# Your instructions:
Only the lines containing "triclinic" belong in the answer; find them in the material below.

# Data:
Start of Block

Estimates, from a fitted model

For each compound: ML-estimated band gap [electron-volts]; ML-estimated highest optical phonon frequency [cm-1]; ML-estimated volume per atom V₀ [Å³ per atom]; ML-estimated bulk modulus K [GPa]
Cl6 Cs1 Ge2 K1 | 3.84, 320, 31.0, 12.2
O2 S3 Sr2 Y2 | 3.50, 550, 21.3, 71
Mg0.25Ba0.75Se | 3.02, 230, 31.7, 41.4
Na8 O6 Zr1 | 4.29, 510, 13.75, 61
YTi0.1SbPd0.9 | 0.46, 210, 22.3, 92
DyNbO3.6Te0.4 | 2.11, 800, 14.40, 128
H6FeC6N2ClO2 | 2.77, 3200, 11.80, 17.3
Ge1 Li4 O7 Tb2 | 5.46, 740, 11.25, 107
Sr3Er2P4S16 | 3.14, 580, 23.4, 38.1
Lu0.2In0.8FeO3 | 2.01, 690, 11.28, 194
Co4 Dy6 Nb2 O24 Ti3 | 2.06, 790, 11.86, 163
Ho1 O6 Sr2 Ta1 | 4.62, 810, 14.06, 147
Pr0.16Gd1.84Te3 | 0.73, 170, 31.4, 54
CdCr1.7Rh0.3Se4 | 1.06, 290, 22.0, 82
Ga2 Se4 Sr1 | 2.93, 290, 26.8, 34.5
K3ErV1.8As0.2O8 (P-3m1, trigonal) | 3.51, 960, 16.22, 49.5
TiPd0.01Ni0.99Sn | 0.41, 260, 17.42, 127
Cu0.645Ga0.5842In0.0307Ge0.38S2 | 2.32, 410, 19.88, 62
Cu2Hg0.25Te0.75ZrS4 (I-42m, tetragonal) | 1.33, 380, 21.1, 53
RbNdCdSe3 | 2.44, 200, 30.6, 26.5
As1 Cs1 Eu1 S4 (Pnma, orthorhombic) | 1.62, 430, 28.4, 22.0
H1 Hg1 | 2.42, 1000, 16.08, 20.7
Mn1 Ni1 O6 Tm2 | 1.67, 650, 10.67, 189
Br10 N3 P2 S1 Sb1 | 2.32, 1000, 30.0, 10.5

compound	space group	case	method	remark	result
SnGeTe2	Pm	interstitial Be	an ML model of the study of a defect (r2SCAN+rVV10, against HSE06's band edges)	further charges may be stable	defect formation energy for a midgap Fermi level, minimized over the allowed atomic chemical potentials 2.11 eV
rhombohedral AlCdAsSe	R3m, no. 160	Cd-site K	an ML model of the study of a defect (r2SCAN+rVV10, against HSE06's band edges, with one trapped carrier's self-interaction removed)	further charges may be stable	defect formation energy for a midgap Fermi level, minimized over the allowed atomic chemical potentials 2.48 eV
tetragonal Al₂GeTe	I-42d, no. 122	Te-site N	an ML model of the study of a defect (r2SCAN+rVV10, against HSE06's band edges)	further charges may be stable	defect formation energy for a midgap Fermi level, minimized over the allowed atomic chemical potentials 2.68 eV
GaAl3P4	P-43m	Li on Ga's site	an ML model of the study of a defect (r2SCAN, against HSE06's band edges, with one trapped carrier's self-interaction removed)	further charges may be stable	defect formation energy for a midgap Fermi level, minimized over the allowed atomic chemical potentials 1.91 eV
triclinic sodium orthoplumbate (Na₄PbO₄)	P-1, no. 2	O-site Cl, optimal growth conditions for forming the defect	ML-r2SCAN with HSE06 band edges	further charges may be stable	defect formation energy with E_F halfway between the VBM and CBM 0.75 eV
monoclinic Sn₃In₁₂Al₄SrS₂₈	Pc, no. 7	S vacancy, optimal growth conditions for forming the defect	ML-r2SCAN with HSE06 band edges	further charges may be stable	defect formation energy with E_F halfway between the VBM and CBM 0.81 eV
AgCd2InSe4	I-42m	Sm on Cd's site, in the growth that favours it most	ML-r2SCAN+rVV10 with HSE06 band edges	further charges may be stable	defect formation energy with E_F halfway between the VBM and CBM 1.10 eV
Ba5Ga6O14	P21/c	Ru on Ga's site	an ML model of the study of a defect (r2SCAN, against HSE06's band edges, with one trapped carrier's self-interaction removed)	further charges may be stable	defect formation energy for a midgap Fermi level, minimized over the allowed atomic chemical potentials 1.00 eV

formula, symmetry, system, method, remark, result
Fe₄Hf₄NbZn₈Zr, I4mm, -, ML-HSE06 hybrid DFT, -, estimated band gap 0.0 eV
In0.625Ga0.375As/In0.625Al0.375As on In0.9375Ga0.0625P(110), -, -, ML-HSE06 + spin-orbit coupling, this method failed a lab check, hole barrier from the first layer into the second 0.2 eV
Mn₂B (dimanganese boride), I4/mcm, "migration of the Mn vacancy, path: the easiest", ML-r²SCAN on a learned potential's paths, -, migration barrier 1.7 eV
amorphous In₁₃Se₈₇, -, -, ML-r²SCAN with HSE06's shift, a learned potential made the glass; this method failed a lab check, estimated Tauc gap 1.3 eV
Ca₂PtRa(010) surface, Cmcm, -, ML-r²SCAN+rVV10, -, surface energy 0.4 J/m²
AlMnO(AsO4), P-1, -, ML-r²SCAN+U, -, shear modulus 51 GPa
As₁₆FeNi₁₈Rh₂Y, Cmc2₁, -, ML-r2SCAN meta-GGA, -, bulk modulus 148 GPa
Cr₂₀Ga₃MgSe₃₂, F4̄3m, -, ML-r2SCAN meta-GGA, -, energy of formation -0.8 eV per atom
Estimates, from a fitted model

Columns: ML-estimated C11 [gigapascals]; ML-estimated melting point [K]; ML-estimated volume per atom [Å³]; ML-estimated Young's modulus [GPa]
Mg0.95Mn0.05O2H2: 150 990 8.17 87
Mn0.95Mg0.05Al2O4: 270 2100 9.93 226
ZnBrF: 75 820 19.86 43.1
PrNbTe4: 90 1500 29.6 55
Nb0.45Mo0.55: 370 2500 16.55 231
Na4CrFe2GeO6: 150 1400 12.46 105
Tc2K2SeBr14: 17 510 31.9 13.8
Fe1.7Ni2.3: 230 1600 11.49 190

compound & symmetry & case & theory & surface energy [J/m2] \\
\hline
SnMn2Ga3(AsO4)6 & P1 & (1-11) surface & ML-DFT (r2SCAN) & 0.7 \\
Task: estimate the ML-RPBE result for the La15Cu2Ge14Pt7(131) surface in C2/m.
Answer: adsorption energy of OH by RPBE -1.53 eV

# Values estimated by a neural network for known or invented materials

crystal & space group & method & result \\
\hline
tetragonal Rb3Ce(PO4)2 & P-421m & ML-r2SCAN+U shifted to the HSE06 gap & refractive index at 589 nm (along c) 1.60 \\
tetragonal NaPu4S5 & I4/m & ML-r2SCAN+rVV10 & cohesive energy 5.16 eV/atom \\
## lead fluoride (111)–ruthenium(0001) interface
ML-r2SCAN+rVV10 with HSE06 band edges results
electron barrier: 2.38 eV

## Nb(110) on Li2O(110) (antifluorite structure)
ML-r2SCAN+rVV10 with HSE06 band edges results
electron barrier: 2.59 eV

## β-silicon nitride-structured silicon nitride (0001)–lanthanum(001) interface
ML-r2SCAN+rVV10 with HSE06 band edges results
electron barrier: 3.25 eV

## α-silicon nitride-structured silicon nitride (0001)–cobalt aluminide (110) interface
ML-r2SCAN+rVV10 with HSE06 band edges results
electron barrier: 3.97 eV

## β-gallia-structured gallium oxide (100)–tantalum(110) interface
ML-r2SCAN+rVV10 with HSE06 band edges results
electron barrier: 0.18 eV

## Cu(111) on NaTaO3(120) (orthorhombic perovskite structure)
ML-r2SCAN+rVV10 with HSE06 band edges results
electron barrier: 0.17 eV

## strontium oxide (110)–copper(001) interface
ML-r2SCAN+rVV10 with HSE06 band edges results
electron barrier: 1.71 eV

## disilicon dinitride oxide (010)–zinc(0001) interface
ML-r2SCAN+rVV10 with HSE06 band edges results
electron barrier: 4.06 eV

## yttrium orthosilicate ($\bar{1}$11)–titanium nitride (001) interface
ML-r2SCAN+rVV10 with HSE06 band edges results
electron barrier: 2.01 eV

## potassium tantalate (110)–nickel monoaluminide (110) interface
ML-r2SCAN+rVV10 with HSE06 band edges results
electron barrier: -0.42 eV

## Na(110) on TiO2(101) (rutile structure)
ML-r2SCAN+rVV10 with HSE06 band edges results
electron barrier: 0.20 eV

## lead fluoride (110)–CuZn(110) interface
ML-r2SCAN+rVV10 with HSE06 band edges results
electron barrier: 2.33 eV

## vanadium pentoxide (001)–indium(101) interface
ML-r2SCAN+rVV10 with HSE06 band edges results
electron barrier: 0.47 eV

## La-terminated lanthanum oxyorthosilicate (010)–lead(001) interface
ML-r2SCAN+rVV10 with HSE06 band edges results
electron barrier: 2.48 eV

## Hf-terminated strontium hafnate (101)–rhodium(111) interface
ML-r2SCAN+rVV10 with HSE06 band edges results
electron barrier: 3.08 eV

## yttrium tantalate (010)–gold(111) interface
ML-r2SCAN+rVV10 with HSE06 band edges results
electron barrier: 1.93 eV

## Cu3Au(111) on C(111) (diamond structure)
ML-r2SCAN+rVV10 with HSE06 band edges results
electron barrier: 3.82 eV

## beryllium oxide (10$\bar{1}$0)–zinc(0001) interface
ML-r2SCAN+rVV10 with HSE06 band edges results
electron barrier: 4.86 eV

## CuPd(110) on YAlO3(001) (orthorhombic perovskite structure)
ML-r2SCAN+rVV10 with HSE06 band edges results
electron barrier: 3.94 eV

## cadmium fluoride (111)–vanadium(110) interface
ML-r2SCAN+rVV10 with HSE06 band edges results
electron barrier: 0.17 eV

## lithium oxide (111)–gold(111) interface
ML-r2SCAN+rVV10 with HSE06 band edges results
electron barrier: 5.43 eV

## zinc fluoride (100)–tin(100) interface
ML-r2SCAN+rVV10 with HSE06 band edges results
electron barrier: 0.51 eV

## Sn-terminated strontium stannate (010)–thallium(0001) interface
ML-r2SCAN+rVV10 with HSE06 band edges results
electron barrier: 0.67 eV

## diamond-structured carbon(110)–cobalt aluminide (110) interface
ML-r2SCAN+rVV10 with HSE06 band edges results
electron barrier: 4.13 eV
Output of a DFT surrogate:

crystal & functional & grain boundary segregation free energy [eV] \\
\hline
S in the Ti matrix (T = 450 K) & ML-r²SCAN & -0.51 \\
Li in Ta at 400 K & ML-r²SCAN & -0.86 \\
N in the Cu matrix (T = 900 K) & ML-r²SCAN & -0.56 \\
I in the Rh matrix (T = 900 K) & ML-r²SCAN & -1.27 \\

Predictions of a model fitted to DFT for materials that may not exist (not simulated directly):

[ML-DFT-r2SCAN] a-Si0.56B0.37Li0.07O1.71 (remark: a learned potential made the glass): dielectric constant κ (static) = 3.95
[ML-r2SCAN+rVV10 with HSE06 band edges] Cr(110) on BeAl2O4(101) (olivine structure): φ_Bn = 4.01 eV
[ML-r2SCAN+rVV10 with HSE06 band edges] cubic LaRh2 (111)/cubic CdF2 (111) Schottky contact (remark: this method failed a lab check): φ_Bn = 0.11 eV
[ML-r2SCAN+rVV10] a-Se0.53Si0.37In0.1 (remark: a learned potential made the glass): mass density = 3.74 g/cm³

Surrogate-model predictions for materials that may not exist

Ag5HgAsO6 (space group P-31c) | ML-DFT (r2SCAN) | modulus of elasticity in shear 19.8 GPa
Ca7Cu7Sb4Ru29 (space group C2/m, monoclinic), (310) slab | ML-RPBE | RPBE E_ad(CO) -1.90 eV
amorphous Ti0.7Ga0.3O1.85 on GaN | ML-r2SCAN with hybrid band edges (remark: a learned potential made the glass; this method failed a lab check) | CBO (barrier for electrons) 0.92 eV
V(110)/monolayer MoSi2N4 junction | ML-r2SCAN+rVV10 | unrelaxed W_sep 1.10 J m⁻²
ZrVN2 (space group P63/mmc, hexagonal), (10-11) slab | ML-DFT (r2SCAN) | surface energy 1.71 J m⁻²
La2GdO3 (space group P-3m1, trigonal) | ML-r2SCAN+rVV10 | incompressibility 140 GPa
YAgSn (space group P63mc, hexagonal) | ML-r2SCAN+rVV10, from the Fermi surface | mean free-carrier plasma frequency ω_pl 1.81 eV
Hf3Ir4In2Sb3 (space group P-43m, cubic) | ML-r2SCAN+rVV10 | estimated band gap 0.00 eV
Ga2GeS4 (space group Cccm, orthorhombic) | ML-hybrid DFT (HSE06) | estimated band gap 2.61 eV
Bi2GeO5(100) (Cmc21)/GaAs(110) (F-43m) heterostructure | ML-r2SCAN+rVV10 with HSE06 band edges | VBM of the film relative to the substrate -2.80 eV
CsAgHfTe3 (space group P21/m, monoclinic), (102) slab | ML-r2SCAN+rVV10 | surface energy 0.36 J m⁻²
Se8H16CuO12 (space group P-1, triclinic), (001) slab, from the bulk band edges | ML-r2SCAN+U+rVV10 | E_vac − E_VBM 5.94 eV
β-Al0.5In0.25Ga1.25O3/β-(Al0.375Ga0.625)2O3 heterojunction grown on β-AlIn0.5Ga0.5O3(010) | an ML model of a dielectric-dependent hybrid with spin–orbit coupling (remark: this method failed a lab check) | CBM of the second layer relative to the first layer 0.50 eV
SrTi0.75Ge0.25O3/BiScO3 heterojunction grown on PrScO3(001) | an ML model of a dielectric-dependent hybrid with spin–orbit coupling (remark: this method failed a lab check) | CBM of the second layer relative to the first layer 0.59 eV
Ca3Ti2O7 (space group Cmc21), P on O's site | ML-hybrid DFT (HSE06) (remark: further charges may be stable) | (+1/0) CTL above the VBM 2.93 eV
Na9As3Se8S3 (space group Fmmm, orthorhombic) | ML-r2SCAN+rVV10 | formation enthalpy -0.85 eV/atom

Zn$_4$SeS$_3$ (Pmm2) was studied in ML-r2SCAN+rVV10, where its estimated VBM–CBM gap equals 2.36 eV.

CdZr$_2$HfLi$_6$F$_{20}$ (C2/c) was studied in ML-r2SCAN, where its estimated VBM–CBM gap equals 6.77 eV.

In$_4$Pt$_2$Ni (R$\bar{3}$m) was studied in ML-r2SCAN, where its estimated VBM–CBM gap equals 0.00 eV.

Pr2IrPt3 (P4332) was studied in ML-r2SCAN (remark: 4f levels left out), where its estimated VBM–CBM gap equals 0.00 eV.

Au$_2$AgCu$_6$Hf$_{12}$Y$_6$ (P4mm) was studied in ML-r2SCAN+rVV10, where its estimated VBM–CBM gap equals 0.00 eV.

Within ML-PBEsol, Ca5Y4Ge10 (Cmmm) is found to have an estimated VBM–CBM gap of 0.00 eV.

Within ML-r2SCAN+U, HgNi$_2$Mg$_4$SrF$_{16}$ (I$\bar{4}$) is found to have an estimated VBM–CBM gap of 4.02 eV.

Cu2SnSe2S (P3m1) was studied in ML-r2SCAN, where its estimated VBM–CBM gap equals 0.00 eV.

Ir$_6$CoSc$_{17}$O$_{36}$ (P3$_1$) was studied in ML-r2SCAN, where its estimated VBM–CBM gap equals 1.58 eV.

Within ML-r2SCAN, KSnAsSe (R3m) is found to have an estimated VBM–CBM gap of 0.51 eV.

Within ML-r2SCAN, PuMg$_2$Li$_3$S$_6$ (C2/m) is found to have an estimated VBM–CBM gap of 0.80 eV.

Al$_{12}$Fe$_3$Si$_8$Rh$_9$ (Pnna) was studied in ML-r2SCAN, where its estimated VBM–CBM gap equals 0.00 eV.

End of Block

# Solution to the exercise:
triclinic sodium orthoplumbate (Na₄PbO₄)	P-1, no. 2	O-site Cl, optimal growth conditions for forming the defect	ML-r2SCAN with HSE06 band edges	further charges may be stable	defect formation energy with E_F halfway between the VBM and CBM 0.75 eV
Se8H16CuO12 (space group P-1, triclinic), (001) slab, from the bulk band edges | ML-r2SCAN+U+rVV10 | E_vac − E_VBM 5.94 eV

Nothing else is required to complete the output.